WHAT YOU HAVE TO DO:
Repeat exactly, and only, the lines below starting at the line that contains "Ag$_2$SiS$_3$ (10-1)/Ge (111)" and ending at the line that contains "Mg2Y3Nb3O14 is 4.0", inclusive of both.
[EXERCISE MATERIALS — start]
Fm-3m Al(111) on P3221 SiO2(10-10) by ML-r2SCAN+rVV10 with HSE06 band edges (remark: this method failed a lab check) => electron injection barrier 3.09 eV
orthorhombic CaY₉ScP₂Ru (space group No. 38) by ML-r²SCAN => predicted band gap 0.00 eV
monoclinic TeHf₆Mo₁₁O₄₈ (space group No. 8) by ML-r2SCAN+rVV10 => predicted band gap 3.39 eV
GaAsSb (50% Sb)/GaAsSb (12.5% Sb) interface (substrate: InP(110)) by ML-HSE06+SOC (remark: this method failed a lab check) => hole barrier from the first layer into the second layer 0.15 eV
monoclinic MnAl₃In₆Ge₅ (space group No. 8) by ML-r²SCAN => predicted band gap 0.00 eV
Cs2TeSe4 (space group C2/m) by ML-r2SCAN+rVV10 => predicted band gap 1.16 eV
Hf2Pd12P7 (space group P-6), Hf and Pd on each other's sites, charge: 0 by ML-r²SCAN => swap energy ΔE_swap for two nearby atoms 1.10 eV
(121) triclinic tetrasodium orthosilicate surface (space group No. 2), from the bulk band edges by ML-HSE06 => ionization potential (IP) 5.39 eV
AlF4 (space group I4/mmm), (001) surface by ML-r2SCAN+rVV10 => ionization potential (IP) 10.24 eV
amorphous Ta₀.₅₈Hf₀.₂₃Ge₀.₁₉O₂.₂₉ by ML-r2SCAN+rVV10 (remark: a learned potential made the glass) => Young's modulus of elasticity 93 GPa
BiLa/a-ZrO₂ stack by ML-r²SCAN (remark: a learned potential made the glass; this method failed a lab check) => EWF 3.55 eV
HfW₂/AlGaN₂ (0001̄) interface by ML-r²SCAN => energy per unit interface area -0.44 J m-2
monoclinic Mn₂GaBe (space group No. 10) by ML-r²SCAN => resistivity ρ at 300 K 36.0 uOhm cm
triclinic LuB₂₄Al₇N₃₂ (space group No. 1) by ML-r2SCANh => formation enthalpy -1.34 eV/atom
Na3Al3Sn2GeP6 (space group C2/c), (100) surface, from the bulk band edges by ML-r2SCAN+rVV10 => ionization potential (IP) 3.18 eV
a-Sr₀.₈Zr₀.₂O₁.₂/GaAs stack by ML-r2SCAN with hybrid band edges (remark: a learned potential made the glass; this method failed a lab check) => electron tunneling barrier 1.46 eV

Surrogate-model predictions for materials that may not exist.

With ML-r2SCAN, we obtain for the (010) surface of CrGe2 in Fddd a WF of 4.45 eV. Calculations on Pm replacing Sr in Sr5Ge2N6 in C2/m, No. 12 (in the growth environment that most promotes this defect) with ML-r2SCAN with HSE06 band edges (remark: further charges may be stable) yield a formation energy with the Fermi level at midgap of 0.11 eV. Calculations on Ir(001) on NaCl(001) (rock salt structure) with ML-r2SCAN+rVV10 with HSE06 band edges yield an electron Schottky barrier of 3.17 eV. Calculations on Na3TaTe4 in P-43m with ML-r2SCAN+rVV10 yield a B_0 of 12.2 GPa. Calculations on ordered GaSb0.75P0.25 in P-43m, No. 215 with ML-r2SCAN+rVV10 yield an effective mass of holes of 0.275 m₀. With ML-HSE06, we obtain for Mg3Cd6Te10WSe in P2_1, No. 4 an estimated band gap of 0.91 eV. Calculations on the (110) surface of NbOF3 in P-1, No. 2 (from the bulk band edges) with ML-r2SCAN+rVV10 yield an IP of 9.95 eV. With ML-r2SCAN with HSE06 band edges, we obtain for Nb2Se3 on GaAs(001) (remark: this method failed a lab check) an electron Schottky barrier of 0.84 eV. Calculations on Ir (001) on MgSiN2 (100) with ML-r2SCAN+rVV10 with HSE06 band edges yield an electron Schottky barrier of 3.47 eV. With ML-HSE06, we obtain for Sr3ZnIrO6 in C2/c, No. 15 a high-frequency dielectric constant ε_∞ of 4.36. Calculations on a neutral vacant N site in CsB4C2N3 in Amm2, No. 38 (nitrogen-rich environment) with ML-r2SCAN yield a ΔE_f of 7.27 eV. With ML-HSE06 + spin-orbit coupling, we obtain for the Si0.5Ge0.5/Si0.78125Ge0.21875 interface on Si(110) (remark: this method failed a lab check) a valence-band edge of Si0.5Ge0.5 above that of Si0.78125Ge0.21875 of 0.30 eV.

Formula & Functional & Remark & Ideal work of separation [J m⁻²] \\
\hline
Pm-3m ScPt3(110) on Pm-3m Ti3AlC(100) & ML-r2SCAN+rVV10 & this method failed a lab check & 4.50 \\
F-43m InSb(110) on P63mc CdS(10-10), fit 4 & ML-r2SCAN+rVV10 & this method failed a lab check & 0.47 \\
monoclinic BiVO$_4$ (010)/InI (010) interface & ML-r2SCAN+rVV10 & this method failed a lab check & 0.38 \\
MoB$_2$ (01-12)/Ba$_2$ZrO$_4$ (001) interface & ML-r2SCAN+rVV10 & this method failed a lab check & 1.50 \\
orthorhombic Ag₂BaSnSe₄(001)/cubic germanium telluride (100) interface & ML-r2SCAN+rVV10 & this method failed a lab check & 0.44 \\
Ge (110)/PdS (101) interface, lattice match 2 & ML-r2SCAN+rVV10 & this method failed a lab check & 1.72 \\
ErSb (100)/Mg$_2$NF (101) interface & ML-r2SCAN+rVV10 & this method failed a lab check & 0.82 \\
Cu (111)/Rb$_2$Se (111) interface & ML-r2SCAN+rVV10 & this method failed a lab check & 0.43 \\
cubic cesium hexachloroplatinate (100)/trigonal SrMg₂As₂(10-11) interface & ML-r2SCAN+rVV10 & this method failed a lab check & 0.20 \\
YNi$_2$ (111)/CuInS$_2$ (101) interface & ML-r2SCAN+rVV10 & this method failed a lab check & 2.84 \\
Ag$_2$SiS$_3$ (10-1)/Ge (111) interface & ML-r2SCAN+rVV10 & this method failed a lab check & 1.04 \\
ZnIn$_2$Te$_4$ (100)/SrS (100) interface & ML-r2SCAN+rVV10 & this method failed a lab check & 0.20 \\
C2/c CaAl4O7(100) on Cmcm BaZnOS(010) & ML-r2SCAN+rVV10 & this method failed a lab check & 0.65 \\
Pt (100)/NbRu (111) interface & ML-r2SCAN+rVV10 & this method failed a lab check & 5.58 \\
rhombohedral BaTiO$_3$ (11-20)/SrCaGe (100) interface & ML-r2SCAN+rVV10 & this method failed a lab check & 1.07 \\
Ti$_2$AlC (0001)/MnTe (0001) interface & ML-r2SCAN+rVV10 & this method failed a lab check & 2.55 \\
orthorhombic Ge₂ON₂(100)/rhombohedral barium hexafluorostannate (01-12) interface & ML-r2SCAN+rVV10 & this method failed a lab check & 1.67 \\
cubic GeTe (110)/Cu$_3$Al (001) interface & ML-r2SCAN+rVV10 & this method failed a lab check & 1.40 \\
F-43m AlP(100) on Cmc21 Si2N2O(110) & ML-r2SCAN+rVV10 & this method failed a lab check & 2.02 \\
Mg$_3$P$_2$O$_8$ (011)/Si (100) interface & ML-r2SCAN+rVV10 & this method failed a lab check & 0.68 \\
KNbO$_3$ (010)/GaP (110) interface & ML-r2SCAN+rVV10 & this method failed a lab check & 1.09 \\
Nb$_2$B$_3$ (010)/SnO$_2$ (100) interface & ML-r2SCAN+rVV10 & this method failed a lab check & 3.72 \\
Ti$_3$SiC$_2$ (0001)/cubic GeTe (110) interface & ML-r2SCAN+rVV10 & this method failed a lab check & 3.09 \\
Ca$_2$Ge (100)/hexagonal MoTe$_2$ (0001) interface, lattice match 2 & ML-r2SCAN+rVV10 & this method failed a lab check & 0.60 \\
Estimates, from a fitted model

Table. ML-estimated band gap E_g [eV].
Eu2MnSbS7 is 1.2
Sr0.2Eu0.8ScCuS3 is 1.7
Mg2Y3Nb3O14 is 4.0
ErCdS3 is 2.5
Na4ZnP2 is 1.7
Cs3Nb5O14 (space group Pbam) is 3.5
GaCo3GeSe2 is 0.52
Sr2NbBiO6 is 2.9
SrSc2O4 is 5.5
Zn3GaAgSe5 is 2.0
Cd0.3Ga0.8Sb0.7Se0.2 is 0.72
Ba0.84La0.16SnO3 is 3.8
Rb2PdSe10 is 1.5
EuGdAgS3 is 2.0
Dy3CoAlS7 (space group P63) is 1.5
TlHgAsSe3 (space group Cc) is 1.6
Estimates, from a fitted model

Table. ML-estimated energy gap [electron-volts].
V8Nb3P4I14: 1.04
LiPrS4Ge: 3.02
CdICl: 4.20
Si0.2Pb0.8O2: 1.88
BiLaO3: 2.70
CCa4Ga2H22O20: 6.04
GaN0.9999C0.0001: 3.37
Ga6GeZn3S14: 3.22
Rb0.4Ag0.6ErS2: 2.54
InAgGeO4: 2.77
Sn0.1Ge0.9S (Pnma, #62): 1.51
TiAg2C3O9: 2.88
ZrRbPO5: 5.32
KTb1.8Bi0.2CuS4: 1.79
Ba0.8Sr0.2Y2PdO5: 2.50
Sn3Zn3PbSr3S13: 2.44
Bi2ZnCs4Cl12: 3.22
TiCo0.3Ni0.7O3: 2.27
BiHgSe2I: 1.43
Na4MgGe2S6: 3.14
Sn3P0.98As0.02O5F: 3.57
RbScS2O6 (P63mc, #186): 5.50
LaH4I3O11: 4.25
Sb2Te2.78Se0.22: 0.33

# Output of a DFT surrogate for materials that may not exist

Formula	Symmetry	Case	Theory	Remark	Result
Bi2FeHf3P	Pnma	-	ML-DFT (r2SCAN)	-	formation energy from the elements -0.52 eV/atom
AsIn2PSr	P21/m	-	ML-r²SCAN+rVV10	-	hole effective mass 0.36 m0
La2RaSe4	I-42d	-	ML-DFT (r2SCAN)	-	shear modulus 28.8 GPa
orthorhombic Sb2Se3(100)/TiO2(112) [I41/amd] interface, lattice match 2	-	-	ML-r²SCAN+rVV10	this method failed a lab check	W_sep 0.25 J/m2
FrK2O2Pt	Pnnm	-	ML-hybrid DFT (HSE06)	-	predicted bandgap 1.60 eV
Ca2P3Pt7Zn	I-4m2	(112) face	ML-DFT (r2SCAN)	-	E_vac − EF 4.53 eV
La3O6Rh	Cmc21	-	ML-r²SCANh	without LO-TO splitting	highest optical phonon frequency at Γ 607 1/cm
B2BaO6Th	Pmn21	-	ML-hybrid DFT (HSE06)	-	static εr 14.3
molybdenum	Im-3m	dilute limit of Cu doping	ML-DFT (r2SCAN)	-	dissolution energy from the elemental solute 1.12 eV
Cu2NaSe3	Cc	-	ML-hybrid DFT (HSE06)	-	predicted bandgap 0.00 eV
BeGeNi5Si	Amm2	-	ML-DFT (r2SCAN)	-	formation energy from the elements -0.36 eV/atom
a-Ge12Sb6Se60S22 (at.%)	-	-	ML-hybrid DFT (HSE06)	a learned potential made the glass	predicted gap without tail states 2.29 eV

Properties predicted by machine learning for real and hypothetical materials:

We ran ML-r2SCAN+D3 on Te0.73Sb0.27 glass (remark: a learned potential made the glass) and found that its estimated Eg (without band tails) is 0.85 eV.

## Si3P4 (P-43m, cubic)
ML-r2SCAN results
isotope-pure κph at room temperature, averaged over directions (BTE, r2SCAN): 38 W m⁻¹ K⁻¹

## K7AgPd9Se2S12 (Fmmm, orthorhombic), temperature: 300 K
ML-r2SCAN+rVV10 results
κL (isotopically pure): 0.9 W m⁻¹ K⁻¹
[EXERCISE MATERIALS — finish]
ANSWER BOX:
Ag$_2$SiS$_3$ (10-1)/Ge (111) interface & ML-r2SCAN+rVV10 & this method failed a lab check & 1.04 \\
ZnIn$_2$Te$_4$ (100)/SrS (100) interface & ML-r2SCAN+rVV10 & this method failed a lab check & 0.20 \\
C2/c CaAl4O7(100) on Cmcm BaZnOS(010) & ML-r2SCAN+rVV10 & this method failed a lab check & 0.65 \\
Pt (100)/NbRu (111) interface & ML-r2SCAN+rVV10 & this method failed a lab check & 5.58 \\
rhombohedral BaTiO$_3$ (11-20)/SrCaGe (100) interface & ML-r2SCAN+rVV10 & this method failed a lab check & 1.07 \\
Ti$_2$AlC (0001)/MnTe (0001) interface & ML-r2SCAN+rVV10 & this method failed a lab check & 2.55 \\
orthorhombic Ge₂ON₂(100)/rhombohedral barium hexafluorostannate (01-12) interface & ML-r2SCAN+rVV10 & this method failed a lab check & 1.67 \\
cubic GeTe (110)/Cu$_3$Al (001) interface & ML-r2SCAN+rVV10 & this method failed a lab check & 1.40 \\
F-43m AlP(100) on Cmc21 Si2N2O(110) & ML-r2SCAN+rVV10 & this method failed a lab check & 2.02 \\
Mg$_3$P$_2$O$_8$ (011)/Si (100) interface & ML-r2SCAN+rVV10 & this method failed a lab check & 0.68 \\
KNbO$_3$ (010)/GaP (110) interface & ML-r2SCAN+rVV10 & this method failed a lab check & 1.09 \\
Nb$_2$B$_3$ (010)/SnO$_2$ (100) interface & ML-r2SCAN+rVV10 & this method failed a lab check & 3.72 \\
Ti$_3$SiC$_2$ (0001)/cubic GeTe (110) interface & ML-r2SCAN+rVV10 & this method failed a lab check & 3.09 \\
Ca$_2$Ge (100)/hexagonal MoTe$_2$ (0001) interface, lattice match 2 & ML-r2SCAN+rVV10 & this method failed a lab check & 0.60 \\
Estimates, from a fitted model

Table. ML-estimated band gap E_g [eV].
Eu2MnSbS7 is 1.2
Sr0.2Eu0.8ScCuS3 is 1.7
Mg2Y3Nb3O14 is 4.0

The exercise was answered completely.